__Required action__
Give again, word for word, every line below from the one that has "Formula & Space" through the one that has "tetragonal Ta₃Fe (No.", both included, and no others.

__Input material__
────
First-principles data

Formula & Space group & Theory & Remark & Energy of formation [eV per atom] \\
\hline
NiAuCu₂In₈ & I4/mmm & AM05 & doubtful: it includes the strain energy of another functional's geometry & -0.03 \\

DFT results

Ba(ClO3)2·H2O (C2/c) / r2SCAN / incompressibility: 35 GPa
hexagonal Nb₆NiAl₂ (No. 189) / r2SCAN / average partial charge on niobium by Bader partitioning: 0.40 e / average partial charge on nickel by Bader partitioning: -1.54 e / average partial charge on aluminum by Bader partitioning: -0.42 e
orthorhombic PdAu (No. 51) / r2SCAN / bare intraband plasma frequency ħω_p: 5.50 eV / lowest principal unscreened plasma frequency: 4.98 eV / lowest plasmon energy ħω_pl: 23.01 eV / −Re(ε)/Im(ε) at a wavelength of 633 nm: 0.32 / solar absorptance of an opaque sample: 37 % / visible light transmission (VLT) through a 10 nm film: 28 %
orthorhombic AgPuO₄ (No. 65) / r2SCAN / DOS(E_F) (with SOC): 0.12 per eV per atom
La4PtTe2S (P2/m) / r2SCAN+rVV10 / (ρλ)_max (worst transport axis): 55.8 ×10⁻¹⁶ Ω m²
Ca3Au3Zn8 (Immm) / r2SCAN / formation energy: -0.41 eV/atom
tetragonal Hf₃Mo₂Au (No. 123) / r2SCAN / reflectance at a wavelength of 450 nm: 44 % / reflectance at a wavelength of 550 nm: 43 % / reflectance at a wavelength of 633 nm: 53 % / reflectance at a wavelength of 650 nm: 54 %
tetragonal Ta₃Fe (No. 123) / r2SCAN / reflectance at a wavelength of 450 nm: 52 % / reflectance at a wavelength of 550 nm: 55 % / reflectance at a wavelength of 633 nm: 60 % / reflectance at a wavelength of 650 nm: 61 %
tetragonal Mg₃₀CoTiO₃₂ (No. 123) / r2SCAN+U / magnitude of e²qQ/h at the Ti site: 13.7 MHz / max. NQR freq. (Ti): 2.94 MHz
monoclinic MnRh₂Te₂Se₂ (No. 12) / r2SCAN / formation energy: -0.55 eV/atom
triclinic Li₂PbPuBr₈ (No. 2) / r2SCAN+rVV10 / μ_0M: 0.12 T
tetragonal VPd₅Zn (No. 123) / r2SCAN / minimum Pd–Zn interatomic distance: 2.53 Å / smallest palladium–palladium separation d_min: 2.71 Å / minimum V–Pd interatomic distance: 2.71 Å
────
__Exercise answer__
Formula & Space group & Theory & Remark & Energy of formation [eV per atom] \\
\hline
NiAuCu₂In₈ & I4/mmm & AM05 & doubtful: it includes the strain energy of another functional's geometry & -0.03 \\

DFT results

Ba(ClO3)2·H2O (C2/c) / r2SCAN / incompressibility: 35 GPa
hexagonal Nb₆NiAl₂ (No. 189) / r2SCAN / average partial charge on niobium by Bader partitioning: 0.40 e / average partial charge on nickel by Bader partitioning: -1.54 e / average partial charge on aluminum by Bader partitioning: -0.42 e
orthorhombic PdAu (No. 51) / r2SCAN / bare intraband plasma frequency ħω_p: 5.50 eV / lowest principal unscreened plasma frequency: 4.98 eV / lowest plasmon energy ħω_pl: 23.01 eV / −Re(ε)/Im(ε) at a wavelength of 633 nm: 0.32 / solar absorptance of an opaque sample: 37 % / visible light transmission (VLT) through a 10 nm film: 28 %
orthorhombic AgPuO₄ (No. 65) / r2SCAN / DOS(E_F) (with SOC): 0.12 per eV per atom
La4PtTe2S (P2/m) / r2SCAN+rVV10 / (ρλ)_max (worst transport axis): 55.8 ×10⁻¹⁶ Ω m²
Ca3Au3Zn8 (Immm) / r2SCAN / formation energy: -0.41 eV/atom
tetragonal Hf₃Mo₂Au (No. 123) / r2SCAN / reflectance at a wavelength of 450 nm: 44 % / reflectance at a wavelength of 550 nm: 43 % / reflectance at a wavelength of 633 nm: 53 % / reflectance at a wavelength of 650 nm: 54 %
tetragonal Ta₃Fe (No. 123) / r2SCAN / reflectance at a wavelength of 450 nm: 52 % / reflectance at a wavelength of 550 nm: 55 % / reflectance at a wavelength of 633 nm: 60 % / reflectance at a wavelength of 650 nm: 61 %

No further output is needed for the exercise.